Problem requirements: Transcribe only the lines of the listing below from the one holding "In 3.055 4.619 17.163" through the one holding "Se 5.538 6.763 20.129", inclusive, without any change.

BEGIN Records shown

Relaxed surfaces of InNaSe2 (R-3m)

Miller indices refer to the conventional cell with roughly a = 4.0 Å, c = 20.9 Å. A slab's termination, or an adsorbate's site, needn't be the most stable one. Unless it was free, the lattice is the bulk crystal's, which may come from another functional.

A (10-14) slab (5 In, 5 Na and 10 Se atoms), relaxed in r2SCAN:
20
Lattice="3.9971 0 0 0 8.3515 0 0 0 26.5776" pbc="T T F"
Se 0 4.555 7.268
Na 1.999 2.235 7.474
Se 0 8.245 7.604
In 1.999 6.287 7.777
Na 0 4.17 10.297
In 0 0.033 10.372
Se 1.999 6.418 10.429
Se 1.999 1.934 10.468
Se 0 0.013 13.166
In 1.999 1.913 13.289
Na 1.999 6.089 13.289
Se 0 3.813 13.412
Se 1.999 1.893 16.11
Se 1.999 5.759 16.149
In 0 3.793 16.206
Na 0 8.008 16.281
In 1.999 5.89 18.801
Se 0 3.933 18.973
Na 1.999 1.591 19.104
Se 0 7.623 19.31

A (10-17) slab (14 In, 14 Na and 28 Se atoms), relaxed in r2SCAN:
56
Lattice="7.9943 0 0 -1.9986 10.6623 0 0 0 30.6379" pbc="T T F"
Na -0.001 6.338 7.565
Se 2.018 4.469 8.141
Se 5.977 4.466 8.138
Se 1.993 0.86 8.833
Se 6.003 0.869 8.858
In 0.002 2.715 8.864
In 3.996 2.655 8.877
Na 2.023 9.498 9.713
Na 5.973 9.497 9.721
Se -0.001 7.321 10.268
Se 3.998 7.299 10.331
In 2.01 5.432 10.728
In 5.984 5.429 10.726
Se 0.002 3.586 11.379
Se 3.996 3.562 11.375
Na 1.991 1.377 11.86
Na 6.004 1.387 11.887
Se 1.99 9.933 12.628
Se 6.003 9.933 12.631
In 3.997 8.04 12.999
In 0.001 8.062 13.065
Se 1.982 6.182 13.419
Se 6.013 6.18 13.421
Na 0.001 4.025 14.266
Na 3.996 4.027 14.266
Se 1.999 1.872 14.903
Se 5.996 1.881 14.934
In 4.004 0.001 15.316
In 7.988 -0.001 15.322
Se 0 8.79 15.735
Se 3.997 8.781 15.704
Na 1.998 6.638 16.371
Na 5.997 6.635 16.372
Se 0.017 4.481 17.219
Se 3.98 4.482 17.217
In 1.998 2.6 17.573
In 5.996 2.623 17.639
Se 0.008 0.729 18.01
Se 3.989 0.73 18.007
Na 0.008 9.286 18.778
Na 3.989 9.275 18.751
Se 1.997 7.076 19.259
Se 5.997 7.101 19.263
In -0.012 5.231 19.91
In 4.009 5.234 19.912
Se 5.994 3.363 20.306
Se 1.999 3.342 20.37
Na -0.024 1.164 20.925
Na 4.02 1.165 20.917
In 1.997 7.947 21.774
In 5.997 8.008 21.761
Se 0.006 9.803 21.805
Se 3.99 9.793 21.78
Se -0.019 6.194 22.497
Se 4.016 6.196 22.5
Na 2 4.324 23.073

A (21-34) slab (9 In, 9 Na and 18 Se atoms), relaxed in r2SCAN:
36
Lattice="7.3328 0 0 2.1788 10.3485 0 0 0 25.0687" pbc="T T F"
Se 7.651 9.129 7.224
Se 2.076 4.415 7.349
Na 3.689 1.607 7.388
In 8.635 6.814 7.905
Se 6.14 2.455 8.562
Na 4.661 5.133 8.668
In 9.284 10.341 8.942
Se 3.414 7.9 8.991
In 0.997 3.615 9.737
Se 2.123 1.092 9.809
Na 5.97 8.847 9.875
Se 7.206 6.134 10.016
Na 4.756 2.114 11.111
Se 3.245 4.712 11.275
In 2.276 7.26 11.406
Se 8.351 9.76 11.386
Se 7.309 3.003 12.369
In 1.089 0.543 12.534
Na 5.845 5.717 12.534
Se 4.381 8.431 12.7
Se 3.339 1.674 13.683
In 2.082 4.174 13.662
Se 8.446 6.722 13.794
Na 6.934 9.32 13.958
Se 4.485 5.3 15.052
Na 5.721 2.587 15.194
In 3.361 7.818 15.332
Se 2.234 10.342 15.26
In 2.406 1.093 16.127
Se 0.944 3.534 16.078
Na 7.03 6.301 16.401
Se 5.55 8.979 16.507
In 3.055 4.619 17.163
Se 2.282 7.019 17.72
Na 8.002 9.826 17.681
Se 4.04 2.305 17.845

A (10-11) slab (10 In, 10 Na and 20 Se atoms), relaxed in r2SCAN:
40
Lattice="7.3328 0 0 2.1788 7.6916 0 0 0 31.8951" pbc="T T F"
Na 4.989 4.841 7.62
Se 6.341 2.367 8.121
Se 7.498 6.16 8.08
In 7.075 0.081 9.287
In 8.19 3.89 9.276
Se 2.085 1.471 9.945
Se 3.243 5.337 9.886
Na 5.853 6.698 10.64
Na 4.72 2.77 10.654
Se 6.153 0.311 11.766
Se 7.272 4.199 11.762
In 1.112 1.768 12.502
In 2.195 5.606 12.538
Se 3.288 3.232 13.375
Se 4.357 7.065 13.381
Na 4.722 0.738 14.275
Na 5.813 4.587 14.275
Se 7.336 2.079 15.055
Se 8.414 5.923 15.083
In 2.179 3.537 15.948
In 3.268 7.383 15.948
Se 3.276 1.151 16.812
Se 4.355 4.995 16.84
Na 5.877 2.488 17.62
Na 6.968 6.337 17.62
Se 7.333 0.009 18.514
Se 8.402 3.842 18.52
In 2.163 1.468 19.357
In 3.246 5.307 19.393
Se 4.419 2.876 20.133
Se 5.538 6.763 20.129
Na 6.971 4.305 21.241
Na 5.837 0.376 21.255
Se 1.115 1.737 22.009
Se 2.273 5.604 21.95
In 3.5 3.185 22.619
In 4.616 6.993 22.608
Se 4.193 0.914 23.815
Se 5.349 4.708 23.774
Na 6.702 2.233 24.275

END Records shown

The completed task:
In 3.055 4.619 17.163
Se 2.282 7.019 17.72
Na 8.002 9.826 17.681
Se 4.04 2.305 17.845

A (10-11) slab (10 In, 10 Na and 20 Se atoms), relaxed in r2SCAN:
40
Lattice="7.3328 0 0 2.1788 7.6916 0 0 0 31.8951" pbc="T T F"
Na 4.989 4.841 7.62
Se 6.341 2.367 8.121
Se 7.498 6.16 8.08
In 7.075 0.081 9.287
In 8.19 3.89 9.276
Se 2.085 1.471 9.945
Se 3.243 5.337 9.886
Na 5.853 6.698 10.64
Na 4.72 2.77 10.654
Se 6.153 0.311 11.766
Se 7.272 4.199 11.762
In 1.112 1.768 12.502
In 2.195 5.606 12.538
Se 3.288 3.232 13.375
Se 4.357 7.065 13.381
Na 4.722 0.738 14.275
Na 5.813 4.587 14.275
Se 7.336 2.079 15.055
Se 8.414 5.923 15.083
In 2.179 3.537 15.948
In 3.268 7.383 15.948
Se 3.276 1.151 16.812
Se 4.355 4.995 16.84
Na 5.877 2.488 17.62
Na 6.968 6.337 17.62
Se 7.333 0.009 18.514
Se 8.402 3.842 18.52
In 2.163 1.468 19.357
In 3.246 5.307 19.393
Se 4.419 2.876 20.133
Se 5.538 6.763 20.129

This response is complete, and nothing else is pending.